▸ Instructions to follow: Every line of the entries below from the one containing "We ran GGA-PBEsol on TiVSi$_4$" to the one containing "When HfZr$_2$MoC$_2$N$_2$ [Cm, #8]", both ends included, must be written out exactly. No other line belongs in the answer.

▸ Material for this exercise:
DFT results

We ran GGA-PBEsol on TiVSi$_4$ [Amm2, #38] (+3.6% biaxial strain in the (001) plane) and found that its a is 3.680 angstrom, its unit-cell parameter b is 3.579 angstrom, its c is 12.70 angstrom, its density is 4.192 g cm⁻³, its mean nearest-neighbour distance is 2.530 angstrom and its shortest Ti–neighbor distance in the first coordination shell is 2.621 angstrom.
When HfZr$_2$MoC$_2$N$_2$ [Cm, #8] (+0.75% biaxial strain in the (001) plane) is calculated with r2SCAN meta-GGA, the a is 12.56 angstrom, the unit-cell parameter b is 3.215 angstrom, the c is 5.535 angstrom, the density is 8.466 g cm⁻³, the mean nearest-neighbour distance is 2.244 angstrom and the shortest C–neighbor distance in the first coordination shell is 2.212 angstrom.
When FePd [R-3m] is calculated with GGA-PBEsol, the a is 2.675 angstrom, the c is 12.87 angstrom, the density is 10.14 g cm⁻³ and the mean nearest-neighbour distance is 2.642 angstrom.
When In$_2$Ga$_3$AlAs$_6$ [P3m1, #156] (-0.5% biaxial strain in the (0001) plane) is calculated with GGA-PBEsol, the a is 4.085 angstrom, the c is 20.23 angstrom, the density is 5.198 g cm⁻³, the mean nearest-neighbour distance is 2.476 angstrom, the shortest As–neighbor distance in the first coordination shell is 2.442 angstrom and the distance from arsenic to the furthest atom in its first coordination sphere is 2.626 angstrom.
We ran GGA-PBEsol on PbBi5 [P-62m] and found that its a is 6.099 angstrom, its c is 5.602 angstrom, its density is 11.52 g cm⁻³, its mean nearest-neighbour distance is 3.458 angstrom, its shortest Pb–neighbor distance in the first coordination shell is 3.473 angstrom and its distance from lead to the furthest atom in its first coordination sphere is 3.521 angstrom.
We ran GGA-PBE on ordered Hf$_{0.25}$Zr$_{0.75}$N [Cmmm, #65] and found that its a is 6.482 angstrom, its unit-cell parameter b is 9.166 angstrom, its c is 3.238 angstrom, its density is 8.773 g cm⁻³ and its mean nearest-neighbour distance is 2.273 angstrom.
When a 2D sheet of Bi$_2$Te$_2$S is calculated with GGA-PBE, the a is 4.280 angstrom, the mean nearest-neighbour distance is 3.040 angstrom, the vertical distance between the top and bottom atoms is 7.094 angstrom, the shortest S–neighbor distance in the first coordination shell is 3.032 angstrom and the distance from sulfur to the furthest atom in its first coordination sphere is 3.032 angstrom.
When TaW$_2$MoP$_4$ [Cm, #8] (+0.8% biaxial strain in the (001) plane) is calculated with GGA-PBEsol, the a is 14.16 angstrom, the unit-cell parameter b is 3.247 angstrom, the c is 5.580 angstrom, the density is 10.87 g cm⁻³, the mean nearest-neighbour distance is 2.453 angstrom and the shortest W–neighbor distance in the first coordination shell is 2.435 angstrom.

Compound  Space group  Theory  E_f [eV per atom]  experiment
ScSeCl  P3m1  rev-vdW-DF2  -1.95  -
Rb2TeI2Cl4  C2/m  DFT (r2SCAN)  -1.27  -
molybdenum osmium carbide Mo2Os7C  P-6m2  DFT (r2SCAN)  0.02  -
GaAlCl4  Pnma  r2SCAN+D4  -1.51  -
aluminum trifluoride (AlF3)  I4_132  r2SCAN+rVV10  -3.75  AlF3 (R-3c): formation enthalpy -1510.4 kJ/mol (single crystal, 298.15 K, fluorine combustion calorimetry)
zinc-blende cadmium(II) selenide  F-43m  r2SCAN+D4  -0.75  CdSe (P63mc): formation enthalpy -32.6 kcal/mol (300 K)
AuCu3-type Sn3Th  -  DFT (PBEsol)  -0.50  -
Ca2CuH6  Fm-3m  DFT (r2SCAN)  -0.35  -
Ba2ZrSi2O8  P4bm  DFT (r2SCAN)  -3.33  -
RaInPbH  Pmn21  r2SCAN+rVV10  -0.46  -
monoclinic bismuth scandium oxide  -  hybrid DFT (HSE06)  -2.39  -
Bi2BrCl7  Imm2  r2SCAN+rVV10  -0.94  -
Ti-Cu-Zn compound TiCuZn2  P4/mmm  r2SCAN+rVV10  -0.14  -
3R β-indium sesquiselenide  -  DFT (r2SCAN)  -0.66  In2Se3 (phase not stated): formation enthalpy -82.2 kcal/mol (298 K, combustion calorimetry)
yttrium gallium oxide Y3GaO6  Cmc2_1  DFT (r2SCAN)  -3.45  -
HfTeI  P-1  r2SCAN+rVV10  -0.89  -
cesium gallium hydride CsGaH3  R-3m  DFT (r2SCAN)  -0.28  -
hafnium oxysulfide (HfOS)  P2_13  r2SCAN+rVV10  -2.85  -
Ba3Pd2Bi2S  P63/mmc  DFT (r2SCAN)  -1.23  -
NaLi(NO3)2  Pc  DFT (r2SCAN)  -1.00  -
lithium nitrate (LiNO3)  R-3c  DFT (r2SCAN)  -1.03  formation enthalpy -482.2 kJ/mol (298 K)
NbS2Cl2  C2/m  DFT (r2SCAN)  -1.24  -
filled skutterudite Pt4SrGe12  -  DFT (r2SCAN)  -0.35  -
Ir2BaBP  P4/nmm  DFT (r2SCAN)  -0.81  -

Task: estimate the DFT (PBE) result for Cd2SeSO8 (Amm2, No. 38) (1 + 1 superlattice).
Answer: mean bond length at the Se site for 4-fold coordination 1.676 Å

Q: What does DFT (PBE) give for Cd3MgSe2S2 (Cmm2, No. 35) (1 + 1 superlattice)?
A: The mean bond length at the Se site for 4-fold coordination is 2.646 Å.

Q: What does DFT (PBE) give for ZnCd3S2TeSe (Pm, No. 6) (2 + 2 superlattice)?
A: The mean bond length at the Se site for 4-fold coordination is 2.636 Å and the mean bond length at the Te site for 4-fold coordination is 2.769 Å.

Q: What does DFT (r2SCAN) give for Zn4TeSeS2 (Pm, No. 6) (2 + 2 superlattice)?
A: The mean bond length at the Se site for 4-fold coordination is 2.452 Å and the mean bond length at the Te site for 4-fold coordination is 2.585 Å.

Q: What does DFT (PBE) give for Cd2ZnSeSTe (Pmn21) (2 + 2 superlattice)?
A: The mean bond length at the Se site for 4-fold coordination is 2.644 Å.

▸ Solved problem:
We ran GGA-PBEsol on TiVSi$_4$ [Amm2, #38] (+3.6% biaxial strain in the (001) plane) and found that its a is 3.680 angstrom, its unit-cell parameter b is 3.579 angstrom, its c is 12.70 angstrom, its density is 4.192 g cm⁻³, its mean nearest-neighbour distance is 2.530 angstrom and its shortest Ti–neighbor distance in the first coordination shell is 2.621 angstrom.
When HfZr$_2$MoC$_2$N$_2$ [Cm, #8] (+0.75% biaxial strain in the (001) plane) is calculated with r2SCAN meta-GGA, the a is 12.56 angstrom, the unit-cell parameter b is 3.215 angstrom, the c is 5.535 angstrom, the density is 8.466 g cm⁻³, the mean nearest-neighbour distance is 2.244 angstrom and the shortest C–neighbor distance in the first coordination shell is 2.212 angstrom.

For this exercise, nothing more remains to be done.